**Exercise requirements**
Check every line of the entries below for "negative", and copy the lines that have it.

**Data for the task**
DFT results

* SrWN3 [P1]: r2SCAN Raman shift Δν̃ of the most intense peak 90 1/cm, strongest Raman peak area as % of total spectral area 17, scattering efficiency of the strongest Raman line 5300 ×10⁻⁹ per cm per sr, Raman scattering efficiency dS/dΩ summed over all modes 32000 ×10⁻⁹ per cm per sr, isotropic average of the electronic dielectric tensor 7.23
* BiMgO3 [Pnma], holes: r2SCAN + spin-orbit coupling (remark: The undoped crystal's own electrons and holes change the coefficient by 10 μV/K or more up to 10²¹ per cm³ at 300 K, up to 10²¹ at 600 K and up to 10²¹ at 900 K, and the second set's often at heavier doping and lower temperature too. Those values hang on the overlap, and on giving electrons and holes the same relaxation time. r2SCAN can close a real gap. HSE06 gives these bands no gap) Seebeck coefficient S at T = 900 K and doping concentration 1e+18 cm⁻³ 1 μV/K, Seebeck coefficient S at T = 900 K and doping concentration 1e+19 cm⁻³ 1 μV/K, Seebeck coefficient S at T = 900 K and doping concentration 1e+20 cm⁻³ 2 μV/K, Seebeck coefficient S at T = 900 K and doping concentration 1e+21 cm⁻³ 9 μV/K
* BaZn(SeO4)2 [R-3], holes: HSE06 + spin-orbit coupling Seebeck coefficient S at T = 900 K and doping concentration 1e+18 cm⁻³ 883 μV/K, Seebeck coefficient S at T = 900 K and doping concentration 1e+19 cm⁻³ 685 μV/K, Seebeck coefficient S at T = 900 K and doping concentration 1e+20 cm⁻³ 486 μV/K, Seebeck coefficient S at T = 900 K and doping concentration 1e+21 cm⁻³ 288 μV/K
* NiSO4 [Cmcm]: r2SCAN+U vibrational free energy at 50 K 95 meV/atom, vibrational free energy at 100 K 94 meV/atom, vibrational free energy at 200 K 87 meV/atom, vibrational free energy at 298 K 74 meV/atom, vibrational free energy at 600 K 5 meV/atom, vibrational free energy at 1000 K -139 meV/atom
* β-NaGaO2, negative charge carriers (e⁻): HSE06 + spin-orbit coupling Seebeck coefficient S at T = 600 K and doping concentration 1e+18 cm⁻³ -458 μV/K, Seebeck coefficient S at T = 600 K and doping concentration 1e+19 cm⁻³ -264 μV/K, Seebeck coefficient S at T = 600 K and doping concentration 1e+20 cm⁻³ -100 μV/K
* CdGeAsP [Cc]: r2SCAN (remark: signs depend on the cell's orientation) e31 0.14 C/m2, e32 -0.13 C/m2, e33 0.00 C/m2, e35 0.00 C/m2
* YCr(BO3)2 [R-3]: r2SCAN+U Y root mean square displacement (1D RMSD) at 298 K 0.071 Å, Cr root mean square displacement (1D RMSD) at 298 K 0.057 Å, B root mean square displacement (1D RMSD) at 298 K 0.068 Å, O root mean square displacement (1D RMSD) at 298 K 0.078 Å
* Hf2ZrNi4Bi4 [I-42m], negative charge carriers (e⁻): r2SCAN + spin-orbit coupling (remark: The undoped crystal's own electrons and holes change the coefficient by 10 μV/K or more up to 10¹⁸ per cm³ at 600 K and up to 10¹⁹ at 900 K, and the second set's often at heavier doping and lower temperature too. Those values hang on the gap, and on giving electrons and holes the same relaxation time. HSE06 gives these bands a gap of 0.63 eV) Seebeck coefficient S at T = 300 K and doping concentration 1e+18 cm⁻³ -536 μV/K, Seebeck coefficient S at T = 300 K and doping concentration 1e+19 cm⁻³ -342 μV/K, Seebeck coefficient S at T = 300 K and doping concentration 1e+20 cm⁻³ -173 μV/K, Seebeck coefficient S at T = 300 K and doping concentration 1e+21 cm⁻³ -59 μV/K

**Written solution**
* β-NaGaO2, negative charge carriers (e⁻): HSE06 + spin-orbit coupling Seebeck coefficient S at T = 600 K and doping concentration 1e+18 cm⁻³ -458 μV/K, Seebeck coefficient S at T = 600 K and doping concentration 1e+19 cm⁻³ -264 μV/K, Seebeck coefficient S at T = 600 K and doping concentration 1e+20 cm⁻³ -100 μV/K
* Hf2ZrNi4Bi4 [I-42m], negative charge carriers (e⁻): r2SCAN + spin-orbit coupling (remark: The undoped crystal's own electrons and holes change the coefficient by 10 μV/K or more up to 10¹⁸ per cm³ at 600 K and up to 10¹⁹ at 900 K, and the second set's often at heavier doping and lower temperature too. Those values hang on the gap, and on giving electrons and holes the same relaxation time. HSE06 gives these bands a gap of 0.63 eV) Seebeck coefficient S at T = 300 K and doping concentration 1e+18 cm⁻³ -536 μV/K, Seebeck coefficient S at T = 300 K and doping concentration 1e+19 cm⁻³ -342 μV/K, Seebeck coefficient S at T = 300 K and doping concentration 1e+20 cm⁻³ -173 μV/K, Seebeck coefficient S at T = 300 K and doping concentration 1e+21 cm⁻³ -59 μV/K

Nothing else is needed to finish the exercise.